### Assignment
Here is a block of records. Copy every line in it that includes "initial".
============================================================
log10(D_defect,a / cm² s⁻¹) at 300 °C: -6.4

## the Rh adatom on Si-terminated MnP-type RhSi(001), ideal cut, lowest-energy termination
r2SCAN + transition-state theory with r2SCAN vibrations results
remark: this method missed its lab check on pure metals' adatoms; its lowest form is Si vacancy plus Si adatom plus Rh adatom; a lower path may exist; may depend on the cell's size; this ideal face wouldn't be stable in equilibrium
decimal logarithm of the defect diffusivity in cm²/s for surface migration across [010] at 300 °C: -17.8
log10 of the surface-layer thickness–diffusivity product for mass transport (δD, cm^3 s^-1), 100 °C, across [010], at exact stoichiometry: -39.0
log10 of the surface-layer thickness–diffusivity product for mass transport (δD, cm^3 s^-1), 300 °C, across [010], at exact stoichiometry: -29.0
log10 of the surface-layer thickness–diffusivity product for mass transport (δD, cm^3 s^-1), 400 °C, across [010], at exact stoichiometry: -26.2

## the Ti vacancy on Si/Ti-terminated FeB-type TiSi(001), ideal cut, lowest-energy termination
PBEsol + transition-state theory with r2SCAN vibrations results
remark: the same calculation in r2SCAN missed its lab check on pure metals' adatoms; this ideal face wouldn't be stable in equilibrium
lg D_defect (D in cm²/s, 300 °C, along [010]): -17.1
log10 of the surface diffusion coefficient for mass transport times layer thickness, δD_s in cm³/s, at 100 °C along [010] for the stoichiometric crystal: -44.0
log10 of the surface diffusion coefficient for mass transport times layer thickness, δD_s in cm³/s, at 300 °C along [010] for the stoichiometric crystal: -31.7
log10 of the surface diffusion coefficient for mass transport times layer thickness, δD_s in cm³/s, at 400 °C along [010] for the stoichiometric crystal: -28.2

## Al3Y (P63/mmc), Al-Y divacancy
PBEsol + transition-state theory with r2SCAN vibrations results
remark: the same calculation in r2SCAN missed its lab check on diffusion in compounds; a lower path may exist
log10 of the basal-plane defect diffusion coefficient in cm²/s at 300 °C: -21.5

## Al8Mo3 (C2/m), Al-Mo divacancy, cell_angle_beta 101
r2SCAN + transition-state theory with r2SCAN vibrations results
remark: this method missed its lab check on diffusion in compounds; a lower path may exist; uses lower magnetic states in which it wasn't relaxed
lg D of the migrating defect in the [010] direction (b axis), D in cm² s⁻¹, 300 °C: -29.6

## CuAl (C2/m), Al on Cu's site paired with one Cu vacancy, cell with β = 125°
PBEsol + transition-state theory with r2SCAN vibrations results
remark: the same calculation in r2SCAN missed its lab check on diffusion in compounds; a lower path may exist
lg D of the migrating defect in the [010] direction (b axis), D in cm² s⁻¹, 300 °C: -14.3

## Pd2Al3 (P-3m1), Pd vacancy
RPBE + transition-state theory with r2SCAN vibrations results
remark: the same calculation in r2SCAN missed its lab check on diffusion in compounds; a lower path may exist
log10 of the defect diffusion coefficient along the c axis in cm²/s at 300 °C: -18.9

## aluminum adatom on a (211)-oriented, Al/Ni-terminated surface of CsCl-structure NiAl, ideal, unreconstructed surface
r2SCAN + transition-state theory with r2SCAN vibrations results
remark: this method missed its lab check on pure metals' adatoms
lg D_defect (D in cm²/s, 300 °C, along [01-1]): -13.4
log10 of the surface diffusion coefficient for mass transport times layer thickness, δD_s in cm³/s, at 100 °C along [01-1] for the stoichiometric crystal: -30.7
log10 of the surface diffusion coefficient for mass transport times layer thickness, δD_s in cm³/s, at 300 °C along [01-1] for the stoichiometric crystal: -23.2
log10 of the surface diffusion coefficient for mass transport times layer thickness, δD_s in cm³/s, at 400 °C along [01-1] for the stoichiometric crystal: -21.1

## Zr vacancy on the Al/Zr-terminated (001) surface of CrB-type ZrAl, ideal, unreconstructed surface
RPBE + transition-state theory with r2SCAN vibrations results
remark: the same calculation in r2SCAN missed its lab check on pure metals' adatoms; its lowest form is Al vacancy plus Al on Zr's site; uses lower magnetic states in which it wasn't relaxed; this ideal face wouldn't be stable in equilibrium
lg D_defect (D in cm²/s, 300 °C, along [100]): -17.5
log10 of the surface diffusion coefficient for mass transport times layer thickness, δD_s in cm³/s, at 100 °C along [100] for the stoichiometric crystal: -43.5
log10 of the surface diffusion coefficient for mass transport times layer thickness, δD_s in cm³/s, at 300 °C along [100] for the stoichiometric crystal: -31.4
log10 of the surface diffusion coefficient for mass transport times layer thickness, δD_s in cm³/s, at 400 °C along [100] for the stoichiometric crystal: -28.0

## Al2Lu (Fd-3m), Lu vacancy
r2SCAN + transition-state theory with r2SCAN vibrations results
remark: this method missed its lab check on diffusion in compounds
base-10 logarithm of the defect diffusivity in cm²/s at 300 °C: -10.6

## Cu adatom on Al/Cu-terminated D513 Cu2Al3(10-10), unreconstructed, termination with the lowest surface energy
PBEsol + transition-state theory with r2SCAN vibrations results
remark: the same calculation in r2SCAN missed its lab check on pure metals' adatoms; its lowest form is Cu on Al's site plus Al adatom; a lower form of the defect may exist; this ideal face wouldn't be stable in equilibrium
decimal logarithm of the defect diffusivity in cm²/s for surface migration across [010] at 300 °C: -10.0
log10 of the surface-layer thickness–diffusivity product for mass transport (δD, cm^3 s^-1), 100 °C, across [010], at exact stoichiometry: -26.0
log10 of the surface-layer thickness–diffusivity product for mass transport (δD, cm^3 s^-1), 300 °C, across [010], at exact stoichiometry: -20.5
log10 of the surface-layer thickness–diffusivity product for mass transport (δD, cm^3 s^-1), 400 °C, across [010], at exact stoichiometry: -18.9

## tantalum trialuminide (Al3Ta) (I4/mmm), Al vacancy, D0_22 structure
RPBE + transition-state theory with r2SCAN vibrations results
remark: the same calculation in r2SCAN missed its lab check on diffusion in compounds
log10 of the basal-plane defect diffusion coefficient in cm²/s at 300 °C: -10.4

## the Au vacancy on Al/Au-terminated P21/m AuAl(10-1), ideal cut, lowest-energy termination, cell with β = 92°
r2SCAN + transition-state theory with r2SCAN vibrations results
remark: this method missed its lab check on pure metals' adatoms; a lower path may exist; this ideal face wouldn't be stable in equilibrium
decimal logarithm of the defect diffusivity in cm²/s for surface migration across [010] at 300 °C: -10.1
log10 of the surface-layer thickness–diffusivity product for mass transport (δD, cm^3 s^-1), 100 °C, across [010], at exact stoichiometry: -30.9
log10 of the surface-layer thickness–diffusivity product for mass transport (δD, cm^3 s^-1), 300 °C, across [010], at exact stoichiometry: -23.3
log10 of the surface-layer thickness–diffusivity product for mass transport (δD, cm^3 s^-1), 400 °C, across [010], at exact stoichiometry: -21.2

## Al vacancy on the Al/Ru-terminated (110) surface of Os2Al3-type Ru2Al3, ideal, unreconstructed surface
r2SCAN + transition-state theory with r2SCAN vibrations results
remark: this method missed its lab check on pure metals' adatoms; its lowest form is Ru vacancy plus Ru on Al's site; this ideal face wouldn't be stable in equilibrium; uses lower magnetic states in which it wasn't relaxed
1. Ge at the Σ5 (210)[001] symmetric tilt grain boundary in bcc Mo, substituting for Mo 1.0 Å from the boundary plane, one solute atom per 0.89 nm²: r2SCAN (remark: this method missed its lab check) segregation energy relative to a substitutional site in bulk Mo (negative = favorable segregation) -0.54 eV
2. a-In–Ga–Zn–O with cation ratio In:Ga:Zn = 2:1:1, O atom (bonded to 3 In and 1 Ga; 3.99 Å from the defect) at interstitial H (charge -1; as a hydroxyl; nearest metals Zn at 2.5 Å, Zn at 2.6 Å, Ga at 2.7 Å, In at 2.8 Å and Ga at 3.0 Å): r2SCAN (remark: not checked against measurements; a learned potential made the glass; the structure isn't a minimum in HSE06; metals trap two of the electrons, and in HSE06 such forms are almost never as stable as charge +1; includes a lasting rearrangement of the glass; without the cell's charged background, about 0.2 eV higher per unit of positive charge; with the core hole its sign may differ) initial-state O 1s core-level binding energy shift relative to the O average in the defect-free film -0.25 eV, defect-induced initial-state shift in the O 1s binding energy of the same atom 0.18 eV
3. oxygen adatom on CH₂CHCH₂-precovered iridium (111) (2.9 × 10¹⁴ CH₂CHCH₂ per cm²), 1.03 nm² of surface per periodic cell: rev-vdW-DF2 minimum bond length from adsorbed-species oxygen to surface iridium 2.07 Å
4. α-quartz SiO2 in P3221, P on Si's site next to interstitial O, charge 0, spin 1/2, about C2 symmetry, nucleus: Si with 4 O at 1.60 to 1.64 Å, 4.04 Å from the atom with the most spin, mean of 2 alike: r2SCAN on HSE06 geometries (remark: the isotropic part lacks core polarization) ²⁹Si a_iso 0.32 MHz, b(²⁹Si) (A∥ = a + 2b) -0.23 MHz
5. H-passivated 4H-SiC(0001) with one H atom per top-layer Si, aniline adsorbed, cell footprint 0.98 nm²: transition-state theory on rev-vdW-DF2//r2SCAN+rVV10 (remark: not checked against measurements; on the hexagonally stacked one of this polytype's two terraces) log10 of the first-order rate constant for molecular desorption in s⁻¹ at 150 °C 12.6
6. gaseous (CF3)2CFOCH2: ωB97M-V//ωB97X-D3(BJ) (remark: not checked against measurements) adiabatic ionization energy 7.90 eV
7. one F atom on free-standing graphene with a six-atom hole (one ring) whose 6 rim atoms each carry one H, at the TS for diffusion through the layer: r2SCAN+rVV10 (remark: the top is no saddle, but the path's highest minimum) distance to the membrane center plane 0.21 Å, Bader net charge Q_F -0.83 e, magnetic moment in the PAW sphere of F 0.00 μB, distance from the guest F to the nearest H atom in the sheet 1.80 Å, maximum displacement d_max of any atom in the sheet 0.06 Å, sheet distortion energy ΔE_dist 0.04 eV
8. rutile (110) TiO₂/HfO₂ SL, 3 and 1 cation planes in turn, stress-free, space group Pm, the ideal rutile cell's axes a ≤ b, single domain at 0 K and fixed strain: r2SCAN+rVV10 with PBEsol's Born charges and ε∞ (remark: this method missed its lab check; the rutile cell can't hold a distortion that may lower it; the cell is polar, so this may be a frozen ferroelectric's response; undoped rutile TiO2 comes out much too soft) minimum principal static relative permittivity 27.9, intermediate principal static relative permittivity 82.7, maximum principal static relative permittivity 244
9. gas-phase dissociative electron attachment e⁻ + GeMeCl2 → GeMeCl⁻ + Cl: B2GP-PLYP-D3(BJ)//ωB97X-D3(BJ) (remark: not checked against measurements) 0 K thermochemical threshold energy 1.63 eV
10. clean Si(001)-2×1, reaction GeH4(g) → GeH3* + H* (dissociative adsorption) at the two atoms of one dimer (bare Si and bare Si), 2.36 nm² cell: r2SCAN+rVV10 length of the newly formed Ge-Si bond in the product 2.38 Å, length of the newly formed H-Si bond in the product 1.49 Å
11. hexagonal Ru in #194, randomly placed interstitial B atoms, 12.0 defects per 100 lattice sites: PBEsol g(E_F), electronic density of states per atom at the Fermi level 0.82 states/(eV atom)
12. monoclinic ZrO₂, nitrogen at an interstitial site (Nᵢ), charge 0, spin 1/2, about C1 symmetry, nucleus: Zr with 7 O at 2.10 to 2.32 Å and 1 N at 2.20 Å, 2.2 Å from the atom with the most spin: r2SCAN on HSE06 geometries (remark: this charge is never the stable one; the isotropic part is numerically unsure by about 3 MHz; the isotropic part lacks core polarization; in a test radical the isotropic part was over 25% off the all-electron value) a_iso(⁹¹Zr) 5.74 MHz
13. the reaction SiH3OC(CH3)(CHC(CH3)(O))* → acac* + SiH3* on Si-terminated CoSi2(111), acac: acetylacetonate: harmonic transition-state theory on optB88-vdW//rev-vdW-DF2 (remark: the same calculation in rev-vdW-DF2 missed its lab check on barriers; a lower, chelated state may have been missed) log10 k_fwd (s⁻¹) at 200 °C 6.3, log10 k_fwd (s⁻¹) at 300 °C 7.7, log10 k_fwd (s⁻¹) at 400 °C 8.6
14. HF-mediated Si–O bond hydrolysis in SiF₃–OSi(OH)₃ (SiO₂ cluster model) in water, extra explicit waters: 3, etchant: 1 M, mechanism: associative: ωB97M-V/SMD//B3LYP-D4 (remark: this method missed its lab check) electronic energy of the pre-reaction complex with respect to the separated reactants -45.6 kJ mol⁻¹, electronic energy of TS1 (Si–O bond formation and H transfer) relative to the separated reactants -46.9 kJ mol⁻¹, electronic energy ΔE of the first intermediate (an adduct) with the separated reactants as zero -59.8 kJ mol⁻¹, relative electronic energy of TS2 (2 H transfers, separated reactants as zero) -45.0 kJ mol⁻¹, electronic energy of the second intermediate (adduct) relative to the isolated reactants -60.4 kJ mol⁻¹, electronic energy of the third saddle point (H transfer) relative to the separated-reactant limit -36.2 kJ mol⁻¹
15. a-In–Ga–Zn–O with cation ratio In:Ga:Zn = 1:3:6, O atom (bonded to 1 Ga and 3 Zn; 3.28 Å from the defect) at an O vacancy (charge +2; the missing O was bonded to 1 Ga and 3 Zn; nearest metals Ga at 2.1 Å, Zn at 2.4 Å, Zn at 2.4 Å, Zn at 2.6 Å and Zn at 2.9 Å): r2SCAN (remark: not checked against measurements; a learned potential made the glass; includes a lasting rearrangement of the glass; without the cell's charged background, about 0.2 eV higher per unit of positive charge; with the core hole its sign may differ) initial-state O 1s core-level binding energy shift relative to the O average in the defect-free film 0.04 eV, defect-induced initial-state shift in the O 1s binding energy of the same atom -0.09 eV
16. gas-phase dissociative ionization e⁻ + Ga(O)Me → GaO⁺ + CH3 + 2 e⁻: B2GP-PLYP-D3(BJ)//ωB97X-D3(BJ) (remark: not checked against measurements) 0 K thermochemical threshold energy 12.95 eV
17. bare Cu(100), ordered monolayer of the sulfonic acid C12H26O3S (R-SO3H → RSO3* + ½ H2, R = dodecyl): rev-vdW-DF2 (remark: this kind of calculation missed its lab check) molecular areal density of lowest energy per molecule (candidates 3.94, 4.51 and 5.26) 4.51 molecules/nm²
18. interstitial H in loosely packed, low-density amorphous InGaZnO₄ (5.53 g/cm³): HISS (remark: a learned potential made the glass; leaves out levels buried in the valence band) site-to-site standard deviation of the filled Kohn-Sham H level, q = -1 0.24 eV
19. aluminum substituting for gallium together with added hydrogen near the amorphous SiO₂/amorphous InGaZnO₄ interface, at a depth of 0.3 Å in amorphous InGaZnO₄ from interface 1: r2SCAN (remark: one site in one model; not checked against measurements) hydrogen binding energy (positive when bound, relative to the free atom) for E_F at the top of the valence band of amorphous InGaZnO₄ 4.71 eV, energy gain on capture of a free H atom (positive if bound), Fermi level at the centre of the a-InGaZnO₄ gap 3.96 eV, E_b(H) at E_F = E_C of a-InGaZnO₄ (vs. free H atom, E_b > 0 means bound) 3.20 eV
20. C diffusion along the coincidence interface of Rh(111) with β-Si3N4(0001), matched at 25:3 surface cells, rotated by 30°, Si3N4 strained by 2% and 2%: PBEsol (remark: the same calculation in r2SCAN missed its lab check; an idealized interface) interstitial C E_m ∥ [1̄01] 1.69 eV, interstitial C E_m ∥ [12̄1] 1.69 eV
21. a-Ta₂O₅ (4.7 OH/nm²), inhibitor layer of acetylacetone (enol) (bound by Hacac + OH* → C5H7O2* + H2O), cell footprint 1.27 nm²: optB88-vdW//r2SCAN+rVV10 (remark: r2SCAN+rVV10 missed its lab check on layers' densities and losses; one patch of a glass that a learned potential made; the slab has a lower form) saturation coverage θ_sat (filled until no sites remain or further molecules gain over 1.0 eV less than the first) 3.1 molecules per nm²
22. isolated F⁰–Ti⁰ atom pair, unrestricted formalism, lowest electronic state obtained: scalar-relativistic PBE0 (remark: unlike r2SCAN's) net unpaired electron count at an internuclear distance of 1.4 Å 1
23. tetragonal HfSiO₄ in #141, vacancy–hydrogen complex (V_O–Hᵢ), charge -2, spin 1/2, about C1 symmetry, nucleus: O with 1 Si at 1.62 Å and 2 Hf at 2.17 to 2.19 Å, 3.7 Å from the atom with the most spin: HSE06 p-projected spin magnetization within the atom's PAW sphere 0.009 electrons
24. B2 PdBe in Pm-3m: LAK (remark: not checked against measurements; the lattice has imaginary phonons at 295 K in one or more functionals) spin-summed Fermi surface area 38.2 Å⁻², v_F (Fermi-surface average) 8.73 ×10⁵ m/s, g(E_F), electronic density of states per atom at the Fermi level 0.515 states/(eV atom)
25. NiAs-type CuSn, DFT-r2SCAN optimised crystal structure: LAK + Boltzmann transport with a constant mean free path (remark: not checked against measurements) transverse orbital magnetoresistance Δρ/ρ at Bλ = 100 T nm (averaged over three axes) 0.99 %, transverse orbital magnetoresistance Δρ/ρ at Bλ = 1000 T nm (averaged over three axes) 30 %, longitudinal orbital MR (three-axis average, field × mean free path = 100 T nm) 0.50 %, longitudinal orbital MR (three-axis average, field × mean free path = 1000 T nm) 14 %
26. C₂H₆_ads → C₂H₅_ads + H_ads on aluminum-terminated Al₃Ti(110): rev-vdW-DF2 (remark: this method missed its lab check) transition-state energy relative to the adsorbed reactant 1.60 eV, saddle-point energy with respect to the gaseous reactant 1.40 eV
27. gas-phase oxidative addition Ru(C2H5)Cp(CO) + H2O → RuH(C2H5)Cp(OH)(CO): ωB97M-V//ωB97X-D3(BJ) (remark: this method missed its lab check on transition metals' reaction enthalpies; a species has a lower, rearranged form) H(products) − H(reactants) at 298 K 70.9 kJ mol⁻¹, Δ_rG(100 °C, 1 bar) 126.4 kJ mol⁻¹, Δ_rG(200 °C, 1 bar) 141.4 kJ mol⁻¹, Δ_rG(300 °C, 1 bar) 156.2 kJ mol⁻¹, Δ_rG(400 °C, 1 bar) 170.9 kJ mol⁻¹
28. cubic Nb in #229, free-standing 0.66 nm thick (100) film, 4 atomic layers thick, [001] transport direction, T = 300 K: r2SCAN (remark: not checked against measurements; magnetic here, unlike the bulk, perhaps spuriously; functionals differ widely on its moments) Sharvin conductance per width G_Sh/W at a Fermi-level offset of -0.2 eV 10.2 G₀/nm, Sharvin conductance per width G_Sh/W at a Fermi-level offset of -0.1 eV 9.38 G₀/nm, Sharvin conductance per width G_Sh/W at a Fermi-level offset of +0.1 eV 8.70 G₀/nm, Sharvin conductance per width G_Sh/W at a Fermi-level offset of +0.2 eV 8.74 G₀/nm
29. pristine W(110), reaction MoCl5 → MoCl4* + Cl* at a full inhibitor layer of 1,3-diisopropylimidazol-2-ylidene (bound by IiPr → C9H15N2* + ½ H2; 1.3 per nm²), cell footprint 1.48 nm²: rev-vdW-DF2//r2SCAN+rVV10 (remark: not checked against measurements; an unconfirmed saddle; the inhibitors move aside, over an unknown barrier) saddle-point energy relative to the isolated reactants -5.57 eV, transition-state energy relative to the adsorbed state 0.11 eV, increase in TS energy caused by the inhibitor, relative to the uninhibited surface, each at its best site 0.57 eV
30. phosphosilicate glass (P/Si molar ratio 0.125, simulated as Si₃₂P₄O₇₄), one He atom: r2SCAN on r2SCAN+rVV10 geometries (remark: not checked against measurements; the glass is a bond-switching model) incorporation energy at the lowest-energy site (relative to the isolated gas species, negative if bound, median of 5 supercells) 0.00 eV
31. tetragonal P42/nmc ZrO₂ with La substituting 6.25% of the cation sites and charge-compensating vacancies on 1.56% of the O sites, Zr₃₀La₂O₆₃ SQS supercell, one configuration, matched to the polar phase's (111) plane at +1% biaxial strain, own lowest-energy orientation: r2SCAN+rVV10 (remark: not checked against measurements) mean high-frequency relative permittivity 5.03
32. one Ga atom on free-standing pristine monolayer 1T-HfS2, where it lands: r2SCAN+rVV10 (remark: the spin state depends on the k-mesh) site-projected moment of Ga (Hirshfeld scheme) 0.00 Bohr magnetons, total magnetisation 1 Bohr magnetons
============================================================
### Reply
2. a-In–Ga–Zn–O with cation ratio In:Ga:Zn = 2:1:1, O atom (bonded to 3 In and 1 Ga; 3.99 Å from the defect) at interstitial H (charge -1; as a hydroxyl; nearest metals Zn at 2.5 Å, Zn at 2.6 Å, Ga at 2.7 Å, In at 2.8 Å and Ga at 3.0 Å): r2SCAN (remark: not checked against measurements; a learned potential made the glass; the structure isn't a minimum in HSE06; metals trap two of the electrons, and in HSE06 such forms are almost never as stable as charge +1; includes a lasting rearrangement of the glass; without the cell's charged background, about 0.2 eV higher per unit of positive charge; with the core hole its sign may differ) initial-state O 1s core-level binding energy shift relative to the O average in the defect-free film -0.25 eV, defect-induced initial-state shift in the O 1s binding energy of the same atom 0.18 eV
15. a-In–Ga–Zn–O with cation ratio In:Ga:Zn = 1:3:6, O atom (bonded to 1 Ga and 3 Zn; 3.28 Å from the defect) at an O vacancy (charge +2; the missing O was bonded to 1 Ga and 3 Zn; nearest metals Ga at 2.1 Å, Zn at 2.4 Å, Zn at 2.4 Å, Zn at 2.6 Å and Zn at 2.9 Å): r2SCAN (remark: not checked against measurements; a learned potential made the glass; includes a lasting rearrangement of the glass; without the cell's charged background, about 0.2 eV higher per unit of positive charge; with the core hole its sign may differ) initial-state O 1s core-level binding energy shift relative to the O average in the defect-free film 0.04 eV, defect-induced initial-state shift in the O 1s binding energy of the same atom -0.09 eV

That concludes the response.